Only one stretch of the data is wanted: the line containing "Sr -7.616 3.967 8.136", the line containing "N -7.633 7.102 11.21", and every line between them, copied exactly.

[Stored items]
╔══
Relaxed structures: Fm-3m CsF(100) on Fddd SrN6(011)

6 cells of CsF(100) on 2 of SrN6(011), with [011] along [01-1]; the film is strained by −2.6% and −3.3% in the plane and +1.6% along its normal. The learned potential PET-MAD placed the film on the substrate, for up to three pairs of terminations. DFT then relaxed up to 6 Å on each side of the interface, with the rest of the substrate held and the rest of the film rigid, and the same atoms of each slab alone.

The interface (42 Cs, 42 F, 120 N and 20 Sr atoms), relaxed in r2SCAN+rVV10:
224
Lattice="0 8.1949 0 -12.2098 0 0 0 0 53.76" pbc="T T F"
N -11.638 3.419 6.646
N -5.533 3.419 6.646
N -11.258 7.518 6.659
N -5.153 7.518 6.659
N -10.655 2.915 6.997
N -4.55 2.915 6.997
N -6.134 7.008 7.007
N -0.029 7.008 7.007
N -9.641 2.421 7.365
N -3.536 2.421 7.365
N -7.146 6.509 7.37
N -1.042 6.509 7.37
Sr -7.616 3.967 8.136
Sr -1.511 3.967 8.136
Sr -9.175 8.065 8.134
Sr -3.07 8.065 8.134
N -7.017 1.387 8.624
N -0.912 1.387 8.624
N -9.778 5.483 8.619
N -3.673 5.483 8.619
N -6.107 0.883 9.153
N -0.002 0.883 9.153
N -10.684 4.977 9.152
N -4.579 4.977 9.152
N -11.301 0.357 9.669
N -5.196 0.357 9.669
N -11.592 4.448 9.67
N -5.487 4.448 9.67
N -8.268 3.553 10.684
N -2.163 3.553 10.684
N -8.523 7.644 10.68
N -2.418 7.644 10.68
N -9.157 3.008 11.212
N -3.052 3.008 11.212
N -7.633 7.102 11.21
N -1.528 7.102 11.21
N -10.046 2.49 11.769
N -3.941 2.49 11.769
N -6.742 6.588 11.769
N -0.638 6.588 11.769
Sr -6.105 4.051 12.234
Sr 0 4.051 12.234
Sr -10.684 8.148 12.234
Sr -4.579 8.148 12.234
N -6.742 1.514 12.7
N -0.638 1.514 12.7
N -10.046 5.611 12.7
N -3.941 5.611 12.7
N -7.631 0.981 13.258
N -1.526 0.981 13.258
N -9.157 5.079 13.258
N -3.053 5.079 13.258
N -8.52 0.425 13.793
N -2.415 0.425 13.793
N -8.269 4.522 13.793
N -2.164 4.522 13.793
N -11.572 3.595 14.773
N -5.467 3.595 14.773
N -11.321 7.692 14.773
N -5.216 7.692 14.773
N -10.684 3.038 15.308
N -4.579 3.038 15.308
N -6.105 7.136 15.308
N 0 7.136 15.308
N -9.795 2.506 15.866
N -3.69 2.506 15.866
N -6.994 6.604 15.866
N -0.889 6.604 15.866
Sr -7.631 4.066 16.332
Sr -1.526 4.066 16.332
Sr -9.157 8.164 16.332
Sr -3.053 8.164 16.332
N -6.994 1.529 16.797
N -0.889 1.529 16.797
N -9.795 5.627 16.797
N -3.69 5.627 16.797
N -6.105 0.997 17.356
N 0 0.997 17.356
N -10.684 5.094 17.356
N -4.579 5.094 17.356
N -11.321 0.44 17.89
N -5.216 0.44 17.89
N -11.572 4.538 17.89
N -5.467 4.538 17.89
N -8.269 3.611 18.87
N -2.164 3.611 18.87
N -8.52 7.708 18.87
N -2.415 7.708 18.87
N -9.157 3.054 19.405
N -3.053 3.054 19.405
N -7.631 7.151 19.405
N -1.526 7.151 19.405
N -10.046 2.522 19.964
N -3.941 2.522 19.964
N -6.742 6.619 19.964
N -0.638 6.619 19.964
Sr -6.105 4.082 20.429
Sr 0 4.082 20.429
Sr -10.684 8.179 20.429
Sr -4.579 8.179 20.429
N -6.785 1.544 20.824
N -0.62 1.545 20.906
N -10.026 5.636 20.85
N -3.959 5.652 20.975
N -7.651 1.031 21.418
N -9.149 5.124 21.431
N -1.517 1.029 21.453
N -3.051 5.139 21.521
N -8.522 0.489 21.988
N -2.414 0.489 21.976
N -8.268 4.588 21.988
N -2.15 4.612 22.048
N -5.513 3.529 22.954
N -11.58 3.674 23.021
N -11.294 7.617 22.979
N -5.264 7.905 22.965
N -10.677 3.145 23.54
N -4.576 3.084 23.502
N -0.007 7.172 23.55
N -6.118 7.307 23.499
N -9.77 2.628 24.084
N -3.649 2.653 24.067
N -6.974 6.73 24.053
N -0.923 6.745 24.138
Sr -9.168 0.053 24.489
Sr -3.065 0.117 24.476
Sr -7.597 4.129 24.474
Sr -1.588 4.23 24.847
N -3.757 5.876 25.038
N -1.013 1.616 25.262
N -7.22 1.605 25.471
N -4.648 5.25 25.491
N -9.441 5.756 25.47
N -0.027 1.06 25.599
N -6.166 1.122 25.729
N -10.473 5.221 25.73
N -11.277 0.502 25.954
N -5.142 0.639 25.981
N -5.51 4.614 25.952
N -11.466 4.69 25.987
F -2.122 4.381 27.11
Cs -4.218 2.601 28.48
Cs -4.267 6.65 28.52
Cs -0.094 6.665 28.495
F -2.187 0.472 28.599
Cs -0.089 2.562 28.558
Cs -8.276 2.555 28.701
Cs -8.251 6.661 28.677
F -10.314 0.493 28.936
F -6.208 0.525 28.862
F -10.291 4.627 28.887
F -6.248 4.603 28.997
Cs -2.172 0.519 31.595
F -4.151 2.599 31.617
F -0.187 2.611 31.619
F -4.162 6.637 31.585
F -0.191 6.626 31.591
Cs -6.208 0.528 31.723
F -8.286 2.54 31.721
Cs -10.296 4.625 31.737
F -8.272 6.695 31.716
Cs -10.35 0.513 31.76
Cs -6.252 4.612 31.787
Cs -2.18 4.62 31.794
F -10.313 0.521 34.736
F -6.243 0.521 34.736
F -2.173 0.521 34.736
Cs -8.278 2.57 34.736
Cs -4.208 2.57 34.736
Cs -0.138 2.57 34.736
F -10.313 4.619 34.736
F -6.243 4.619 34.736
F -2.173 4.619 34.736
Cs -8.278 6.668 34.736
Cs -4.208 6.668 34.736
Cs -0.138 6.668 34.736
Cs -10.313 0.521 37.758
Cs -6.243 0.521 37.758
Cs -2.173 0.521 37.758
F -8.278 2.57 37.758
F -4.208 2.57 37.758
F -0.138 2.57 37.758
Cs -10.313 4.619 37.758
Cs -6.243 4.619 37.758
Cs -2.173 4.619 37.758
F -8.278 6.668 37.758
F -4.208 6.668 37.758
F -0.138 6.668 37.758
F -10.313 0.521 40.779
F -6.243 0.521 40.779
F -2.173 0.521 40.779
Cs -8.278 2.57 40.779
Cs -4.208 2.57 40.779
Cs -0.138 2.57 40.779
F -10.313 4.619 40.779
F -6.243 4.619 40.779
F -2.173 4.619 40.779
Cs -8.278 6.668 40.779
Cs -4.208 6.668 40.779
Cs -0.138 6.668 40.779
Cs -10.309 0.529 43.812
Cs -6.239 0.529 43.812
Cs -2.169 0.529 43.812
Cs -10.309 4.626 43.812
Cs -6.239 4.626 43.812
Cs -2.169 4.626 43.812
F -8.274 2.582 43.912
F -4.204 2.582 43.912
F -0.134 2.582 43.912
F -8.274 6.68 43.912
F -4.204 6.68 43.912
F -0.134 6.68 43.912
F -10.317 0.525 46.755
F -6.247 0.525 46.755
F -2.177 0.525 46.755
F -10.317 4.623 46.755
F -6.247 4.623 46.755
F -2.177 4.623 46.755
Cs -8.28 2.574 46.896
Cs -4.211 2.574 46.896
Cs -0.141 2.574 46.896
Cs -8.28 6.671 46.896
Cs -4.211 6.671 46.896
Cs -0.141 6.671 46.896

The strained slab of Fm-3m CsF(100) alone (42 Cs and 42 F atoms), relaxed in r2SCAN+rVV10:
84
Lattice="0 8.1949 0 -12.2098 0 0 0 0 32" pbc="T T F"
Cs -8.291 2.591 6.856
Cs -4.219 2.59 6.858
Cs -0.151 2.591 6.85
Cs -8.293 6.687 6.853
Cs -4.223 6.685 6.866
Cs -0.151 6.687 6.867
F -10.328 0.542 7.008
F -6.258 0.542 7.006
F -2.188 0.54 7.003
F -10.327 4.636 7.002
F -6.263 4.641 6.994
F -2.187 4.636 7.009
F -8.286 2.594 9.858
F -4.221 2.592 9.856
F -0.152 2.591 9.852
Cs -6.251 4.642 9.945
F -8.291 6.688 9.852
F -4.216 6.688 9.864
F -0.146 6.694 9.863
Cs -10.316 0.544 9.953
Cs -6.25 0.541 9.952
Cs -2.181 0.542 9.953
Cs -10.323 4.636 9.951
Cs -2.174 4.641 9.957
F -10.318 0.535 12.99
F -6.248 0.535 12.99
F -2.179 0.535 12.99
Cs -8.283 2.583 12.99
Cs -4.213 2.583 12.99
Cs -0.143 2.583 12.99
F -10.318 4.632 12.99
F -6.248 4.632 12.99
F -2.179 4.632 12.99
Cs -8.283 6.681 12.99
Cs -4.213 6.681 12.99
Cs -0.143 6.681 12.99
Cs -10.318 0.535 16.011
Cs -6.248 0.535 16.011
Cs -2.179 0.535 16.011
F -8.283 2.583 16.011
F -4.213 2.583 16.011
F -0.143 2.583 16.011
Cs -10.318 4.632 16.011
Cs -6.248 4.632 16.011
Cs -2.179 4.632 16.011
F -8.283 6.681 16.011
F -4.213 6.681 16.011
F -0.143 6.681 16.011
F -10.318 0.535 19.032
F -6.248 0.535 19.032
F -2.179 0.535 19.032
Cs -8.283 2.583 19.032
Cs -4.213 2.583 19.032
Cs -0.143 2.583 19.032
F -10.318 4.632 19.032
F -6.248 4.632 19.032
F -2.179 4.632 19.032
Cs -8.283 6.681 19.032
Cs -4.213 6.681 19.032
Cs -0.143 6.681 19.032
Cs -10.314 0.542 22.065
Cs -6.244 0.542 22.065
Cs -2.174 0.542 22.065
Cs -10.314 4.64 22.065
Cs -6.244 4.64 22.065
Cs -2.174 4.64 22.065
F -8.279 2.596 22.165
F -4.209 2.596 22.165
F -0.139 2.596 22.165
F -8.279 6.693 22.165
F -4.209 6.693 22.165
F -0.139 6.693 22.165
F -10.322 0.539 25.008
F -6.252 0.539 25.008
F -2.182 0.539 25.008
F -10.322 4.636 25.008
F -6.252 4.636 25.008
F -2.182 4.636 25.008
Cs -8.286 2.587 25.15
Cs -4.216 2.587 25.15
Cs -0.146 2.587 25.15
Cs -8.286 6.685 25.15
Cs -4.216 6.685 25.15
Cs -0.146 6.685 25.15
╚══
Final answer:
Sr -7.616 3.967 8.136
Sr -1.511 3.967 8.136
Sr -9.175 8.065 8.134
Sr -3.07 8.065 8.134
N -7.017 1.387 8.624
N -0.912 1.387 8.624
N -9.778 5.483 8.619
N -3.673 5.483 8.619
N -6.107 0.883 9.153
N -0.002 0.883 9.153
N -10.684 4.977 9.152
N -4.579 4.977 9.152
N -11.301 0.357 9.669
N -5.196 0.357 9.669
N -11.592 4.448 9.67
N -5.487 4.448 9.67
N -8.268 3.553 10.684
N -2.163 3.553 10.684
N -8.523 7.644 10.68
N -2.418 7.644 10.68
N -9.157 3.008 11.212
N -3.052 3.008 11.212
N -7.633 7.102 11.21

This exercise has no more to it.